- **Task to complete**:
The exercise asks you to copy every line below in which "relaxed" appears.

- **Records supplied**:
Segment Open

O -7.294 -10.069 -2.632
O -0.723 -7.534 -2.56
O -3.197 -6.957 -2.09
O -3.285 -11.8 -2.01
O 3.182 -9.278 -2.017
Ta -7.915 -8.552 -1.482
O -6.132 -8.02 -1.476
O -6.037 -12.677 -1.353
Ta -1.442 -10.882 -1.427
Ta 2.161 -10.778 -1.378
O 0.342 -10.184 -1.4
Ta -1.429 -6.049 -1.446
Ta -4.257 -13.367 -1.278
Ta -4.283 -8.403 -1.256
O 0.35 -5.385 -1.284
Ta 2.104 -6.116 -1.192
O -2.426 -14.249 -0.688
O -8.844 -11.836 -0.706
O -2.438 -9.355 -0.699
O -2.478 -4.497 -0.749
O 3.977 -6.951 -0.633
Se -5.307 -5.604 -0.633
O -4.92 -14.89 -0.205
O -4.916 -9.971 -0.184
O 1.461 -7.615 -0.131
O 1.453 -2.698 -0.092
O -7.837 -14.328 0.123
O -1.495 -11.868 0.132
O -7.879 -9.479 0.094
O -1.486 -7.003 0.121
O -1.48 -2.17 0.119
O -10.345 -10.065 0.63
O -4 -2.824 0.603
O -3.961 -12.493 0.66
O 2.441 -5.205 0.719
O -3.94 -7.766 0.782
Ta -8.498 -10.959 1.245
Ta -8.515 -6.074 1.235
Ta -2.162 -3.707 1.214
O -6.706 -11.604 1.318
O -0.322 -9.23 1.329
Ta -2.106 -8.507 1.272
Ta -4.924 -10.902 1.367
Ta 1.435 -8.559 1.45
O -0.353 -4.325 1.351
O -6.8 -6.846 1.503
Ta -4.988 -6.222 1.611
O -3.084 -10.063 2.002
O -9.515 -7.629 1.953
O -3.155 -5.26 1.985
O -5.598 -9.434 2.541
O 0.807 -7.033 2.553
O -5.614 -4.647 2.582
O -2.077 -7.552 2.834
O -8.538 -5.104 2.792
O -4.655 -2.116 3.326
O -4.581 -7.009 3.455
Ta -2.742 -10.909 3.955
Ta -2.733 -6.066 3.976
O -0.97 -10.23 4.06
Ta -5.628 -3.66 4.147

A periodic cell (O49SeTa20, charge +6), relaxed in DD-RSH-CAM:
70
Lattice="6.4114 -7.3006 0.0282 -7.7548 -2.4335 5.341 -5.068 -7.3006 -5.3974" pbc="T T T"
Ta -0.697 -13.436 -4.117
O -5.354 -6.765 -4.05
Ta -3.608 -6.003 -4.008
Ta -3.529 -10.917 -3.936
O -1.804 -14.926 -3.368
O -1.752 -10.044 -3.382
O 2.109 -11.848 -2.853
O -4.303 -9.478 -2.879
O -7.134 -9.89 -2.683
O -0.783 -12.418 -2.601
O -0.79 -7.523 -2.624
O -3.264 -11.819 -2.052
O 3.116 -9.268 -2.116
O -3.273 -6.923 -2.102
Ta -1.378 -10.961 -1.474
Ta -7.784 -8.448 -1.486
Ta -1.419 -6.057 -1.521
O -6.104 -12.697 -1.371
Ta 2.281 -10.773 -1.437
Ta -4.181 -8.439 -1.404
Ta -4.293 -13.331 -1.321
O 0.435 -10.428 -1.255
O -6.012 -7.799 -1.307
O 0.347 -5.452 -1.307
Ta 2.048 -6.23 -0.936
O -2.484 -14.239 -0.738
O -8.884 -11.842 -0.73
O -2.503 -9.407 -0.714
O 3.962 -6.961 -0.652
O -2.623 -4.54 -0.668
O -4.943 -14.816 -0.199
O 1.524 -7.828 -0.118
O 1.472 -2.7 -0.142
O -7.914 -14.369 0.041
O -1.416 -7.032 0.038
O -1.607 -2.132 -0.012
O -1.44 -11.892 0.1
O -7.836 -9.464 0.06
O -5.067 -9.599 0.153
O -3.862 -7.508 0.53
O -3.969 -12.436 0.552
O -10.338 -10.025 0.607
O 2.439 -5.246 0.681
O -4.189 -3.126 0.746
Ta -2.031 -8.466 1.141
Ta -8.449 -10.949 1.185
O -6.863 -6.844 1.221
Ta -8.558 -6.033 1.154
Ta -1.882 -3.53 1.174
O -6.698 -11.655 1.295
Se -4.683 -4.74 1.268
O -0.243 -4.336 1.314
Ta -4.938 -11.02 1.359
O -0.341 -9.232 1.387
Ta -5.416 -7.947 1.484
Ta 1.37 -8.469 1.651
O -3.182 -9.956 2.007
O -9.573 -7.563 1.968
O -3.185 -4.995 2.016
O 0.687 -6.97 2.475
O -5.69 -4.466 2.503
O -5.771 -9.494 2.564
O -2.183 -7.465 2.689
O -8.592 -5.033 2.697
O -4.779 -7.249 3.131
O -4.596 -2.104 3.326
Ta -2.682 -10.789 3.81
Ta -2.76 -6.11 3.919
O -0.948 -10.207 4.064
Ta -5.594 -3.588 4.307

A periodic cell (O49SeTa20, charge +5, net moment 1 μB), relaxed in DD-RSH-CAM:
70
Lattice="6.4114 -7.3006 0.0282 -7.7548 -2.4335 5.341 -5.068 -7.3006 -5.3974" pbc="T T T"
Ta -0.699 -13.435 -4.124
O -5.36 -6.763 -4.041
Ta -3.621 -5.974 -3.969
Ta -3.599 -10.923 -3.945
O -1.78 -14.919 -3.373
O -1.772 -10.036 -3.377
O -4.319 -9.481 -2.868
O 2.12 -11.88 -2.741
O -7.126 -9.883 -2.657
O -0.775 -12.412 -2.608
O -0.788 -7.499 -2.632
O -3.278 -11.829 -2.067
O 3.106 -9.271 -2.09
O -3.262 -6.945 -2.087
Ta -1.394 -10.97 -1.489
Ta -7.792 -8.447 -1.474
Ta -1.424 -6.033 -1.496
Ta -4.294 -13.375 -1.371
O -6.106 -12.707 -1.402
Ta -4.182 -8.448 -1.389
Ta 2.258 -10.74 -1.322
O -6.005 -7.79 -1.277
O 0.34 -5.407 -1.31
O 0.404 -10.396 -1.246
Ta 2.035 -6.188 -0.933
O -2.496 -14.244 -0.735
O -8.888 -11.851 -0.747
O -2.504 -9.43 -0.711
O -2.586 -4.545 -0.662
O 3.946 -6.97 -0.645
O -4.959 -14.79 -0.159
O 1.439 -7.738 -0.127
O 1.471 -2.685 -0.142
O -7.908 -14.374 0.023
O -1.398 -7.059 0.026
O -1.462 -2.111 -0.009
O -1.428 -11.923 0.082
O -7.849 -9.474 0.051
O -5.076 -9.596 0.176
O -3.827 -7.54 0.519
O -3.979 -12.425 0.555
O -10.351 -10.018 0.597
O -3.963 -2.826 0.643
O 2.44 -5.221 0.685
Ta -2.004 -8.491 1.145
Ta -8.486 -10.943 1.198
O -6.93 -6.93 1.236
Ta -8.592 -6.03 1.15
Ta -1.965 -3.473 1.161
O -6.716 -11.636 1.296
Se -4.767 -5.092 1.295
O -0.296 -4.319 1.299
Ta -4.951 -11.031 1.381
O -0.307 -9.254 1.366
Ta -5.402 -7.934 1.482
Ta 1.45 -8.584 1.564
O -3.175 -9.955 2
O -9.584 -7.563 1.978
O -3.214 -5.016 1.989
O 0.746 -7.042 2.489
O -5.702 -4.428 2.461
O -5.759 -9.463 2.57
O -2.166 -7.477 2.677
O -8.598 -5.024 2.687
O -4.752 -7.236 3.145
O -4.573 -2.103 3.334
Ta -2.672 -10.781 3.817
Ta -2.759 -6.107 3.903
O -0.936 -10.185 4.03
Ta -5.584 -3.582 4.275

A periodic cell (O49SeTa20, charge +4), relaxed in DD-RSH-CAM:
70
Lattice="6.4114 -7.3006 0.0282 -7.7548 -2.4335 5.341 -5.068 -7.3006 -5.3974" pbc="T T T"
Ta -0.697 -13.425 -4.131
Ta -3.6 -10.913 -3.953
O -5.362 -6.766 -4.044
Ta -3.608 -6.006 -3.982
O -1.774 -14.901 -3.361
O -1.773 -10.034 -3.375
O -4.32 -9.489 -2.853
O 2.114 -11.924 -2.696
O -0.784 -7.482 -2.655
O -0.766 -12.408 -2.61
O -7.126 -9.88 -2.644
O -3.28 -11.831 -2.062
O 3.078 -9.299 -2.072
O -3.253 -6.966 -2.087
Ta -1.399 -10.975 -1.483
Ta -7.799 -8.432 -1.471
Ta -1.422 -6.035 -1.484
Ta -4.323 -13.358 -1.372
O -6.134 -12.709 -1.437
Ta -4.193 -8.453 -1.373
Ta 2.236 -10.791 -1.273
O -6.003 -7.765 -1.282
O 0.339 -5.39 -1.301
O 0.39 -10.383 -1.243
Ta 2.031 -6.177 -0.93
O -8.889 -11.856 -0.768
O -2.513 -14.24 -0.73
O -2.501 -9.452 -0.708
O -2.546 -4.545 -0.663
O 3.941 -6.991 -0.625
O -4.974 -14.766 -0.139
O 1.413 -7.706 -0.114
O 1.478 -2.684 -0.146
O -7.906 -14.375 0.01
O -7.864 -9.479 0.026
O -1.372 -7.088 0.012
O -1.416 -2.138 0.003
O -1.412 -11.946 0.083
O -5.088 -9.546 0.207
O -3.778 -7.554 0.492
O -3.998 -12.389 0.564
O -10.358 -10.023 0.569
O -3.89 -2.722 0.633
O 2.446 -5.211 0.697
Ta -8.617 -6.033 1.15
Ta -8.516 -10.933 1.177
Ta -1.993 -8.518 1.151
O -6.998 -7.021 1.245
Se -4.799 -5.197 1.197
Ta -1.987 -3.491 1.186
O -6.725 -11.592 1.291
O -0.296 -4.316 1.314
Ta -4.963 -10.987 1.414
O -0.287 -9.261 1.365
Ta -5.351 -7.821 1.51
Ta 1.473 -8.592 1.557
O -3.226 -5.043 1.931
O -3.162 -9.966 2.009
O -9.607 -7.569 1.981
O -5.666 -4.404 2.419
O 0.754 -7.04 2.505
O -5.715 -9.393 2.583
O -2.151 -7.494 2.668
O -8.604 -5.04 2.691
O -4.706 -7.205 3.225
O -4.57 -2.079 3.347
Ta -2.687 -10.814 3.843
Ta -2.798 -6.119 3.876
O -0.948 -10.204 4.026
Ta -5.589 -3.616 4.172

A periodic cell (O49SeTa20, charge +3, net moment 1 μB), relaxed in DD-RSH-CAM:
70
Lattice="6.4114 -7.3006 0.0282 -7.7548 -2.4335 5.341 -5.068 -7.3006 -5.3974" pbc="T T T"
Ta -0.781 -13.39 -4.146
O -5.399 -6.748 -4.067
Ta -3.732 -11.032 -3.981
Ta -3.643 -6.1 -3.979
O -1.79 -14.948 -3.372
O -1.734 -10.024 -3.408
O 2.183 -11.827 -2.859
O -4.243 -9.501 -2.844
O -7.241 -10.01 -2.661
O -0.787 -12.393 -2.609
O -0.825 -7.524 -2.574
O -3.226 -11.798 -2.052
O 3.182 -9.284 -2.08
O -3.317 -6.939 -2.045
Ta -1.455 -10.751 -1.693
O 0.331 -10.163 -1.468
Ta -7.833 -8.504 -1.539
Ta 2.188 -10.719 -1.417
O -6.056 -7.83 -1.434
Ta -1.467 -6.085 -1.427
Ta -4.197 -13.37 -1.265
O -5.981 -12.671 -1.309
Ta -4.27 -8.516 -1.321
O 0.307 -5.456 -1.253
Ta 2.045 -6.233 -1.122
O -2.377 -14.234 -0.683
O -8.815 -11.813 -0.685
O -2.438 -9.416 -0.668
O -2.675 -4.587 -0.702
O 3.96 -6.988 -0.621
Se -5.728 -5.327 -0.394
O -4.947 -9.952 -0.199
O -4.869 -14.807 -0.116
O 1.446 -7.704 -0.113
O 1.483 -2.72 -0.09
O -0.914 -12.059 -0.025
O -1.546 -2.254 0.034
O -7.836 -14.33 0.118
O -7.835 -9.416 0.063
O -1.507 -7.036 0.123
O -3.759 -12.386 0.609
O -10.338 -10.043 0.619
O -4.06 -2.863 0.608
O -3.995 -7.616 0.673
O 2.419 -5.254 0.719
Ta -8.448 -10.852 1.166
Ta -2.237 -3.713 1.213
O -6.679 -11.542 1.318
Ta -2.102 -8.484 1.284
Ta -8.562 -6.16 1.275
O -0.421 -4.349 1.295
Ta -4.905 -10.851 1.37
O -0.353 -9.201 1.397
Ta 1.418 -8.589 1.527
O -6.782 -6.86 1.536
Ta -4.974 -6.406 1.856
O -3.101 -10.014 2.008
O -9.523 -7.606 2.011
O -3.198 -5.259 2.041
O -5.575 -9.398 2.531
O 0.82 -7.038 2.583
O -5.609 -4.683 2.588
O -8.524 -5.056 2.715
O -2.143 -7.51 2.824
O -4.612 -2.125 3.333
O -4.626 -7.038 3.573
Ta -2.715 -10.905 3.948
Ta -2.658 -6.027 4.008
Ta -5.605 -3.694 4.136
O -7.364 -2.971 4.056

Segment Closed

- **Result of the task**:
A periodic cell (O49SeTa20, charge +6), relaxed in DD-RSH-CAM:
A periodic cell (O49SeTa20, charge +5, net moment 1 μB), relaxed in DD-RSH-CAM:
A periodic cell (O49SeTa20, charge +4), relaxed in DD-RSH-CAM:
A periodic cell (O49SeTa20, charge +3, net moment 1 μB), relaxed in DD-RSH-CAM:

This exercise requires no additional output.